Each line of the material, from the first through the one containing "adlayer of dmbd", is to be written out exactly.

***** Exercise material *****

DFT results

Crystal; Symmetry; System; Functional; Remark; Result
substitutional Si_(1−x)Te_x (Fd-3m, x = 3.12%, [Te] = 1.5×10²¹ cm⁻³); -; periodic array of neutral dopants, at the undoped r2SCAN lattice, no spin-orbit coupling; r²SCAN; not checked against measurements; "shift on doping of the lowest level into which the conduction band edge splits -0.311 eV; spectral weight of the lowest level into which the conduction band edge splits 75 %; shift on doping of the second-lowest level into which the conduction band edge splits 0.200 eV; spectral weight of the second-lowest level into which the conduction band edge splits 19 %"
the aqueous cleavage of the Si-Cl bond of Si(OSiH3)(OH)2-Cl (a cluster model of SiO2 with leftover Cl) by water (helped by HF); -; 3 further explicit waters, etchant at 1 mol/L, associative path; PBE0-D3(BJ)/SMD//B3LYP-D4; "this method missed its lab check; the change with temperature is unreliable"; log10 of the Eyring rate per bond in s⁻¹ (80 °C, 1 mol/L of etchant) 3.8
adlayer of dmbd on Ru(0001); -; 1.59 nm² cell, dmbd: 2,3-dimethylbutadiene; rev-vdW-DF2; not checked against measurements; "mean adsorption energy per adsorbate (negative if bound) (0.6 per nm²) -2.55 eV; mean adsorption energy per adsorbate (negative if bound) (1.3 per nm²) -2.47 eV; mean adsorption energy per adsorbate (negative if bound) (1.9 per nm²) -2.38 eV; mean adsorption energy per adsorbate (negative if bound) (2.5 per nm²) -2.27 eV"
SiGe; F-43m; recoiling Ge atom, bonded to 4 Si, 144-atom cell at 0 K, kicked along [0.75 0.4 1], 54° from pointing at a bonded neighbour, on a line that passes 1.3 Å from the Ge atom 3.7 Å ahead; r2SCAN molecular dynamics; -; "farthest excursion of the struck atom (after a recoil of 6.91 eV) 2.08 Å; farthest excursion of the struck atom (after a recoil of 8.29 eV) 2.39 Å; farthest excursion of the struck atom (after a recoil of 9.95 eV) 2.81 Å; farthest excursion of the struck atom (after a recoil of 11.9 eV) 3.41 Å; farthest excursion of the struck atom (after a recoil of 14.3 eV) 5.14 Å; farthest excursion of the struck atom (after a recoil of 17.2 eV) 5.44 Å"
dissociative (e,2e) ionization of gas-phase IrH(CO) to CO⁺ and neutral IrH; -; -; r2SCAN-D4//ωB97X-D3(BJ); "not checked against measurements; includes a large, rough spin-orbit shift"; thermochemical threshold energy at 0 K 16.64 eV
amorphous In-Ga-Zn-O (In:Ga:Zn = 1:4:1); -; "O vacancy (charge +1; the missing O was bonded to 2 Ga; nearest metals Ga at 1.9 Å, Ga at 2.4 Å, Zn at 2.7 Å, Ga at 2.9 Å and Zn at 3.0 Å)"; HSE06; "not checked against measurements; a learned potential made the glass"; energy relative to the mean of the two neighbouring charge states (positive if this form is never stable) 0.79 eV
amorphous indium zinc oxide with an atomic In:Zn ratio of 2:1; -; O atom (bonded to 1 In and 2 Zn at 1.88 to 2.10 Å), defect-free, quenched sample 1; r2SCAN with semicore states; "such values missed their lab check; a learned potential made the glass"; quadrupole coupling C_Q of ¹⁷O 4.15 MHz
O interstitial in amorphous In-Ga-O (In:Ga = 1:2); -; at a site where it rests at charge 0 as a peroxide ion, with O bonded to Ga at 1.95 Å, In at 2.31 Å, In at 2.54 Å, and O bonded to In at 2.19 Å, In at 2.22 Å, In at 2.49 Å; r²SCAN; "a learned potential made the glass; not checked against measurements, and a related check on crystals missed; the RPA puts such levels lower in energy; one site in one model"; transition level below conduction band (0/-2) 1.24 eV
N solute at the 52.2° asymmetric (3 -4 0)/(2 -11 10) boundary, Σ75, in FCC Ir; -; lowest arrangement found, 3.61 solute atoms per nm²; RPBE; "not checked against measurements; the solute changed the boundary's structure"; segregation energy from its most stable site in bulk Ir (negative if bound) (mean per solute atom) -1.88 eV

*****

# Result for this task
DFT results

Crystal; Symmetry; System; Functional; Remark; Result
substitutional Si_(1−x)Te_x (Fd-3m, x = 3.12%, [Te] = 1.5×10²¹ cm⁻³); -; periodic array of neutral dopants, at the undoped r2SCAN lattice, no spin-orbit coupling; r²SCAN; not checked against measurements; "shift on doping of the lowest level into which the conduction band edge splits -0.311 eV; spectral weight of the lowest level into which the conduction band edge splits 75 %; shift on doping of the second-lowest level into which the conduction band edge splits 0.200 eV; spectral weight of the second-lowest level into which the conduction band edge splits 19 %"
the aqueous cleavage of the Si-Cl bond of Si(OSiH3)(OH)2-Cl (a cluster model of SiO2 with leftover Cl) by water (helped by HF); -; 3 further explicit waters, etchant at 1 mol/L, associative path; PBE0-D3(BJ)/SMD//B3LYP-D4; "this method missed its lab check; the change with temperature is unreliable"; log10 of the Eyring rate per bond in s⁻¹ (80 °C, 1 mol/L of etchant) 3.8
adlayer of dmbd on Ru(0001); -; 1.59 nm² cell, dmbd: 2,3-dimethylbutadiene; rev-vdW-DF2; not checked against measurements; "mean adsorption energy per adsorbate (negative if bound) (0.6 per nm²) -2.55 eV; mean adsorption energy per adsorbate (negative if bound) (1.3 per nm²) -2.47 eV; mean adsorption energy per adsorbate (negative if bound) (1.9 per nm²) -2.38 eV; mean adsorption energy per adsorbate (negative if bound) (2.5 per nm²) -2.27 eV"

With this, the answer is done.